**Try it:** Check every line of the entries below for "predicted", and copy the lines that have it.

Start of Task data

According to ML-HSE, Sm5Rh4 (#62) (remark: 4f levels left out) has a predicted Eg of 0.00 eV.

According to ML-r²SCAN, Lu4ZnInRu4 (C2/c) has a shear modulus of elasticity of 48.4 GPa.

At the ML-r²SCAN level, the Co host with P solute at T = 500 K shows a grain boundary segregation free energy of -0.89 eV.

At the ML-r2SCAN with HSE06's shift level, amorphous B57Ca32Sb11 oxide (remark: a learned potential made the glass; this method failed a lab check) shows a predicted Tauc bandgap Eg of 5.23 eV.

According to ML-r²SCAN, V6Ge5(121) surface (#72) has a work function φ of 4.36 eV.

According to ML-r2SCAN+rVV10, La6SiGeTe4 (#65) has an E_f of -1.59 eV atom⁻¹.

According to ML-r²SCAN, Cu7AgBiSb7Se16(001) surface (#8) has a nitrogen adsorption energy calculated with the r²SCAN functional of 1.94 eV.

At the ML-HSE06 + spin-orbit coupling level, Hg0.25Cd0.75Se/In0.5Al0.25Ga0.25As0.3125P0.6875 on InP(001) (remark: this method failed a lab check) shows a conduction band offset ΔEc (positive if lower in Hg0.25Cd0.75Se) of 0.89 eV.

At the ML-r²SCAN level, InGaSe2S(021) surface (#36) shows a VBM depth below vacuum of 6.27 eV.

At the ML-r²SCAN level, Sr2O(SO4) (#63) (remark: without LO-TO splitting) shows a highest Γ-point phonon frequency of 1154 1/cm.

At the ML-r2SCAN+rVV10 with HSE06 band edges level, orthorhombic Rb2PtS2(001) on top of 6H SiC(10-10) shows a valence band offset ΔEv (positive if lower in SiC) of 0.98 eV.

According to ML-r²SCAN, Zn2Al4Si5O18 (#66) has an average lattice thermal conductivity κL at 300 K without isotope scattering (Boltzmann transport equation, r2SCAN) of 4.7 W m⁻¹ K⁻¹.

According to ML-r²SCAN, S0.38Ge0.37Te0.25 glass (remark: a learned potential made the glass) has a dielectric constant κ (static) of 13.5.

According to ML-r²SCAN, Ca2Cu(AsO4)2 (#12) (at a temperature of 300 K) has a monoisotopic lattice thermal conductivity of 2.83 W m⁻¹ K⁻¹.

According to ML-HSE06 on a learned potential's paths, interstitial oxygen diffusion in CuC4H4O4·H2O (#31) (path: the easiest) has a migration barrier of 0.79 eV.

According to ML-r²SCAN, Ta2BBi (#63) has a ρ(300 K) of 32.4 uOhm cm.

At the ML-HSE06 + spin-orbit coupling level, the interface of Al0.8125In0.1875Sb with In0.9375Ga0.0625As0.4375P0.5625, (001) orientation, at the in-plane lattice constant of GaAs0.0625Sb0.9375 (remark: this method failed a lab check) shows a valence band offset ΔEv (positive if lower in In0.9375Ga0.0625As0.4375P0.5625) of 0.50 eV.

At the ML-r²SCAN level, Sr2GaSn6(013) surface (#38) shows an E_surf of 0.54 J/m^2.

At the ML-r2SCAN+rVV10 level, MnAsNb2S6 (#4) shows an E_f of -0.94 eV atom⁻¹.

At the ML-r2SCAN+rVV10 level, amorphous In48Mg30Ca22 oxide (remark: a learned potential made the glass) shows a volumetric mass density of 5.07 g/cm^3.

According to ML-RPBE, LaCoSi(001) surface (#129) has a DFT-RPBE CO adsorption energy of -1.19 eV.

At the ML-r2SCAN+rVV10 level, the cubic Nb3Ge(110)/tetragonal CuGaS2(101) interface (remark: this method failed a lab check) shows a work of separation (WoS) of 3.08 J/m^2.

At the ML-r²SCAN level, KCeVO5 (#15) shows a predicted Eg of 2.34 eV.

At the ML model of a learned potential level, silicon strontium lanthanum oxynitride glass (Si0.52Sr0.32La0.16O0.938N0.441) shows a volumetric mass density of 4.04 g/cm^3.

End of Task data

**Output below:**
According to ML-HSE, Sm5Rh4 (#62) (remark: 4f levels left out) has a predicted Eg of 0.00 eV.
At the ML-r2SCAN with HSE06's shift level, amorphous B57Ca32Sb11 oxide (remark: a learned potential made the glass; this method failed a lab check) shows a predicted Tauc bandgap Eg of 5.23 eV.
At the ML-r²SCAN level, KCeVO5 (#15) shows a predicted Eg of 2.34 eV.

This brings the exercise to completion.